Below are some entries. Repeat exactly the lines from the one with "average) 3.186 |" through the one with "1.937; n$_e$ − n$_o$ 0.000 |", and only those.

◆ Working data
=-=-=-=-=

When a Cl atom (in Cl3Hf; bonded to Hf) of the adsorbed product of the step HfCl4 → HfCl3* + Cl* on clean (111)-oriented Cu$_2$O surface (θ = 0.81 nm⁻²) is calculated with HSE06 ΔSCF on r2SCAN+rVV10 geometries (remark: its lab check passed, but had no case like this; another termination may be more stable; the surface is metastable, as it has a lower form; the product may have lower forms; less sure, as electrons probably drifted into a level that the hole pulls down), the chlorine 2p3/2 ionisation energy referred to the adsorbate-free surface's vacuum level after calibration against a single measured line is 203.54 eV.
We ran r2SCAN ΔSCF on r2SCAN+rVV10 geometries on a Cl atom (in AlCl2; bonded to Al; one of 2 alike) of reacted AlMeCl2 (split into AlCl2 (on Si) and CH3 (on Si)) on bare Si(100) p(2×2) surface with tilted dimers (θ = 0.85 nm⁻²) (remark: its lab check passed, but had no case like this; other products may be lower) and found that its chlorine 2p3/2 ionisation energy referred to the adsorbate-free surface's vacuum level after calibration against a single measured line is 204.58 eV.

=-=-=-=-=

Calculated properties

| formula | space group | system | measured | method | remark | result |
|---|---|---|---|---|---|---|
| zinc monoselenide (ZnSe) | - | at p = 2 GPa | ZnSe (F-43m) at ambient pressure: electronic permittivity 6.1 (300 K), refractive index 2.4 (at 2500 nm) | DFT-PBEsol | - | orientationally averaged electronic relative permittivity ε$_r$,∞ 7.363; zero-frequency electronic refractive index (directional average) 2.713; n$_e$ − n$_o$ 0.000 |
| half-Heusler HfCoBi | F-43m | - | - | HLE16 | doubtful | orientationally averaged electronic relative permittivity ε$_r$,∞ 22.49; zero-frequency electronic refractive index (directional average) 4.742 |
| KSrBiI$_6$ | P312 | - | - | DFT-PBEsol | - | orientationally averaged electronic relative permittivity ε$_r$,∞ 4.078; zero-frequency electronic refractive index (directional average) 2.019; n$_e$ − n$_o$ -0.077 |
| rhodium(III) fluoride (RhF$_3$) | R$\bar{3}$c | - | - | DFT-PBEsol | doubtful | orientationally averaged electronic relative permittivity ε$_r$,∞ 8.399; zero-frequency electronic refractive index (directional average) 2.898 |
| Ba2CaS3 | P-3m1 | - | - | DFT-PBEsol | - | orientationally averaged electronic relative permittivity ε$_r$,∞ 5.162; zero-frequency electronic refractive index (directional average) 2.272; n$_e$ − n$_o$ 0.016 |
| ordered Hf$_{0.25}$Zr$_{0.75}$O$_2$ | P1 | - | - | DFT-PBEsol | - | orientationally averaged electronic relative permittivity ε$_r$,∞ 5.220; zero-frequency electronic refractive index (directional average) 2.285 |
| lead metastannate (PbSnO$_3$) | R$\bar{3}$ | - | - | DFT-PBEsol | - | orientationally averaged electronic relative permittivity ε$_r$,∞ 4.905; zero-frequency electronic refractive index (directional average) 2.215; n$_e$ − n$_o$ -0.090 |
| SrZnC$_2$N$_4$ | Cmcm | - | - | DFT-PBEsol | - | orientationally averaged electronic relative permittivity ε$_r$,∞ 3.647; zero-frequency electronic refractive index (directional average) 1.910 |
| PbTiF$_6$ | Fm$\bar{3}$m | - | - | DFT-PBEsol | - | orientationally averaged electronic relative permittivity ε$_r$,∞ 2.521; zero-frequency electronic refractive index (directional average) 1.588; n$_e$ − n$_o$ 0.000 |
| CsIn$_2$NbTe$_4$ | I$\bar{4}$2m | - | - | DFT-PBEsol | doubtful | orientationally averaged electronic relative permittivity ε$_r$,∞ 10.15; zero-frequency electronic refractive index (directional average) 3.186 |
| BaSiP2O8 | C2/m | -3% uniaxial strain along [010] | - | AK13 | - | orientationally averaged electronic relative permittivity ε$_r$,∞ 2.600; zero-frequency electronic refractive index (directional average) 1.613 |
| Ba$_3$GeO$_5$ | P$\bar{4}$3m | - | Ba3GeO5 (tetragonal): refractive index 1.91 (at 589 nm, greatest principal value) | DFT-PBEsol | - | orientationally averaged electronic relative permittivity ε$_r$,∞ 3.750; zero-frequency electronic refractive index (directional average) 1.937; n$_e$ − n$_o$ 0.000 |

=-=-=-=-=

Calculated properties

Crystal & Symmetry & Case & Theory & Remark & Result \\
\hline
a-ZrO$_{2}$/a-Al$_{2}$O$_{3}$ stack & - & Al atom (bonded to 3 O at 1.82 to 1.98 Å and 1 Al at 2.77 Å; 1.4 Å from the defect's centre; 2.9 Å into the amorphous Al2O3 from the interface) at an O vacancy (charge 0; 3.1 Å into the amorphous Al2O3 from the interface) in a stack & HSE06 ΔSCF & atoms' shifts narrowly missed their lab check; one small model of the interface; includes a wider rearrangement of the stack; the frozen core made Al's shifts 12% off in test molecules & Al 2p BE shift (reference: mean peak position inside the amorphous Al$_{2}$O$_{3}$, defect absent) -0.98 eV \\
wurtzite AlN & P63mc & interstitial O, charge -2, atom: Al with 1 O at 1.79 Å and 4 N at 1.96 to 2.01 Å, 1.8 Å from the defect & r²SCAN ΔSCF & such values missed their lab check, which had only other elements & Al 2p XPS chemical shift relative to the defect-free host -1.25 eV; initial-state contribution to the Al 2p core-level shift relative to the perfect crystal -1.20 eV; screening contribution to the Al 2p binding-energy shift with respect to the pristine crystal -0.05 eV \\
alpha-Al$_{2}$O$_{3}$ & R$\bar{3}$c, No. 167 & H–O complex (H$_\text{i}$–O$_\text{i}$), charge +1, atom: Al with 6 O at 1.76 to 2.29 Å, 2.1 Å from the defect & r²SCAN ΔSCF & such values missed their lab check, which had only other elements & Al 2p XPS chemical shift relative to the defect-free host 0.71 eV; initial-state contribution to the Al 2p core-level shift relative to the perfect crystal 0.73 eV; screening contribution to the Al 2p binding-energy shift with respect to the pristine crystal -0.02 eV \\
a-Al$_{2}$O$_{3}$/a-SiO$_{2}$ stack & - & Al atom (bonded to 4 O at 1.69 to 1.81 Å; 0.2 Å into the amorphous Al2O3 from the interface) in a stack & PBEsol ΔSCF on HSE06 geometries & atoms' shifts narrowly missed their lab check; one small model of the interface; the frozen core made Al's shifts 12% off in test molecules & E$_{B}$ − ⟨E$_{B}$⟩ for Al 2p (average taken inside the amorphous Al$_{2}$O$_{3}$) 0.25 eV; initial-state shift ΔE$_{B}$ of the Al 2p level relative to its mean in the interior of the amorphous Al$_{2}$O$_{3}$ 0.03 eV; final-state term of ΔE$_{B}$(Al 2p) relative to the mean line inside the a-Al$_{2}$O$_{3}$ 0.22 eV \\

=-=-=-=-=

◆ Answer for the task
| CsIn$_2$NbTe$_4$ | I$\bar{4}$2m | - | - | DFT-PBEsol | doubtful | orientationally averaged electronic relative permittivity ε$_r$,∞ 10.15; zero-frequency electronic refractive index (directional average) 3.186 |
| BaSiP2O8 | C2/m | -3% uniaxial strain along [010] | - | AK13 | - | orientationally averaged electronic relative permittivity ε$_r$,∞ 2.600; zero-frequency electronic refractive index (directional average) 1.613 |
| Ba$_3$GeO$_5$ | P$\bar{4}$3m | - | Ba3GeO5 (tetragonal): refractive index 1.91 (at 589 nm, greatest principal value) | DFT-PBEsol | - | orientationally averaged electronic relative permittivity ε$_r$,∞ 3.750; zero-frequency electronic refractive index (directional average) 1.937; n$_e$ − n$_o$ 0.000 |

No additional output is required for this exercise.